Instructions to follow:
Copy exactly, and only, the lines that start at the line containing "At the ML-r2SCAN, from" and end at the last line of the material below.

____

According to ML-r²SCAN, orthorhombic Eu$_{4}$O$_{16}$SiSr$_{2}$Zn$_{2}$Zr$_{2}$ (Pnma) has an electron band mass of 20.7 m_e.
According to ML-r²SCAN, monoclinic AgInO$_{5}$S (C2/c) has an estimated energy band gap of 2.16 eV.
According to ML-r²SCAN, AcCrTcO6 (P312) has a hole effective mass m$_{h}$* of 3.9 m_e.
According to ML-r2SCAN with HSE06's shift, amorphous Zr$_{0.53}$Si$_{0.47}$O$_{0.598}$N$_{0.935}$ (remark: a learned potential made the glass; this method failed a lab check) has an estimated Tauc band gap of 3.34 eV.
At the ML-GGA-PBEsol level, the (001) surface of CrTa4Se4 (Pbam) shows a workfunction of 4.70 eV.
At the ML-r2SCAN, from the Fermi surface level, orthorhombic BaRu (Pnma) shows an average plasma frequency ω$_{p}$ of 2.07 eV.
At the ML-r2SCAN+rVV10 with HSE06 band edges level, TiAl(101) on Ta2O5(111) (B-type pentoxide structure) shows an electron Schottky barrier of 0.59 eV.
According to ML-r²SCAN, a (311)-oriented monoclinic CaO$_{8}$V$_{2}$Zr surface (C2/c) has an E$_{vac}$ − E$_{VBM}$ of 7.59 eV.
At the ML-r²SCAN level, monoclinic Be$_{7}$HgPo$_{6}$Te$_{2}$ (C2) shows an ε$_{elec}$ from r2SCAN of 8.6.
At the ML-r²SCAN level, orthorhombic MgPrSn (Pnma) shows a Drude plasma frequency of 2.49 eV.
According to ML-r²SCAN, tetragonal CaO$_{16}$Si$_{4}$Sr$_{3}$Zr$_{2}$ (I4/mmm) (calculated at 300 K) has an isotopically pure lattice thermal conductivity of 3.18 W/m·K.
At the ML-r²SCAN level, BaY2ReIrH12 (Ima2) shows an ε$_{elec}$ from r2SCAN of 6.05.
At the ML-G0W0 with spin-orbit coupling level, tetragonal Bi$_{4}$CaFr$_{4}$Sr$_{3}$ (P4/nmm) shows an estimated energy band gap of 1.16 eV.
At the ML-r²SCAN level, amorphous 41Nb$_{2}$O$_{5}$·32Lu$_{2}$O$_{3}$·27Y$_{2}$O$_{3}$ (remark: a learned potential made the glass) shows a static dielectric constant of 19.5.
According to ML-r2SCAN+U, tetragonal Ca$_{2}$CrF$_{10}$Fe (P4/mbm) has an electron band mass of 30 m_e.
At the ML-r2SCAN+rVV10 level, V(110) on Mo5Si3(101) (W5Si3 structure) (remark: this method failed a lab check) shows a W$_{sep}$ of 5.05 J/m2.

____

Task output:
At the ML-r2SCAN, from the Fermi surface level, orthorhombic BaRu (Pnma) shows an average plasma frequency ω$_{p}$ of 2.07 eV.
At the ML-r2SCAN+rVV10 with HSE06 band edges level, TiAl(101) on Ta2O5(111) (B-type pentoxide structure) shows an electron Schottky barrier of 0.59 eV.
According to ML-r²SCAN, a (311)-oriented monoclinic CaO$_{8}$V$_{2}$Zr surface (C2/c) has an E$_{vac}$ − E$_{VBM}$ of 7.59 eV.
At the ML-r²SCAN level, monoclinic Be$_{7}$HgPo$_{6}$Te$_{2}$ (C2) shows an ε$_{elec}$ from r2SCAN of 8.6.
At the ML-r²SCAN level, orthorhombic MgPrSn (Pnma) shows a Drude plasma frequency of 2.49 eV.
According to ML-r²SCAN, tetragonal CaO$_{16}$Si$_{4}$Sr$_{3}$Zr$_{2}$ (I4/mmm) (calculated at 300 K) has an isotopically pure lattice thermal conductivity of 3.18 W/m·K.
At the ML-r²SCAN level, BaY2ReIrH12 (Ima2) shows an ε$_{elec}$ from r2SCAN of 6.05.
At the ML-G0W0 with spin-orbit coupling level, tetragonal Bi$_{4}$CaFr$_{4}$Sr$_{3}$ (P4/nmm) shows an estimated energy band gap of 1.16 eV.
At the ML-r²SCAN level, amorphous 41Nb$_{2}$O$_{5}$·32Lu$_{2}$O$_{3}$·27Y$_{2}$O$_{3}$ (remark: a learned potential made the glass) shows a static dielectric constant of 19.5.
According to ML-r2SCAN+U, tetragonal Ca$_{2}$CrF$_{10}$Fe (P4/mbm) has an electron band mass of 30 m_e.
At the ML-r2SCAN+rVV10 level, V(110) on Mo5Si3(101) (W5Si3 structure) (remark: this method failed a lab check) shows a W$_{sep}$ of 5.05 J/m2.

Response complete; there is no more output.